## Exercise:
Everything in the data below is left aside except the lines from the one containing "Sc5Si3 (P63/mcm, no." through the one containing "InMg3Zn2, thin (110)-oriented"; repeat those exactly.

:: Given records

{"formula": "c-boron nitride", "case": "C(B), in the q = +1 charge state", "xc": "r2SCAN", "distance from C to N (the 4 nearest N) [Å]": 1.51, "stretching force constant between C and N (the 4 nearest N) [eV/Å²]": 8.0}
Calculated properties

Ag2Ca3Ge4 (C2/m, no. 12), (010) surface plane, 6.5 Å slab; HSE; work function: 3.77 eV
Sc5Si3 (P63/mcm, no. 193); r²SCAN+rVV10+SOC; DOS within ~0.4 eV of E_F: 0.604 states/eV per atom
RhCo2Ni (I4/mmm), (100) surface, 3.6 Å film; SevenNet-l3i5 (machine-learned potential); surface formation energy: 1.64 J m-2
Cd7S2Se6Zn (Pm, no. 6), neutral Se vacancy (site 5 of 6), 32 atoms per supercell, pure elements as reference; r²SCAN+SOC (remark: doubtful: it includes the strain energy of another functional's geometry); E_f: 3.20 eV
OSi3Ti5 (P63/mcm, no. 193), neutral Si vacancy, 36 atoms per supercell; HSE; DOS within ~0.4 eV of E_F: 0.420 states/eV per atom
InMg3Zn2, thin (110)-oriented layer, approximately 9 Å thick, indexed in the ordered unit cell, with Li on the outermost Mg sites; r²SCAN; calculated E_gap: 0.00 eV
HfPt2SSe5 (P3m1, no. 156), P dopant on a Se site (site 5 of 5), site fraction 1/20; r²SCAN (remark: doubtful: it includes the strain energy of another functional's geometry); substitution energy: 2.06 eV
PTeY2 (P63/mmc, no. 194), (11-20) surface plane, 4.1 Å slab; r²SCAN; nearest-neighbor distance averaged over all atoms: 2.756 angstrom; z_max − z_min of the slab's atomic positions: 3.096 angstrom; minimum distance between any two atoms: 2.661 angstrom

::::

## Result of this exercise:
Sc5Si3 (P63/mcm, no. 193); r²SCAN+rVV10+SOC; DOS within ~0.4 eV of E_F: 0.604 states/eV per atom
RhCo2Ni (I4/mmm), (100) surface, 3.6 Å film; SevenNet-l3i5 (machine-learned potential); surface formation energy: 1.64 J m-2
Cd7S2Se6Zn (Pm, no. 6), neutral Se vacancy (site 5 of 6), 32 atoms per supercell, pure elements as reference; r²SCAN+SOC (remark: doubtful: it includes the strain energy of another functional's geometry); E_f: 3.20 eV
OSi3Ti5 (P63/mcm, no. 193), neutral Si vacancy, 36 atoms per supercell; HSE; DOS within ~0.4 eV of E_F: 0.420 states/eV per atom
InMg3Zn2, thin (110)-oriented layer, approximately 9 Å thick, indexed in the ordered unit cell, with Li on the outermost Mg sites; r²SCAN; calculated E_gap: 0.00 eV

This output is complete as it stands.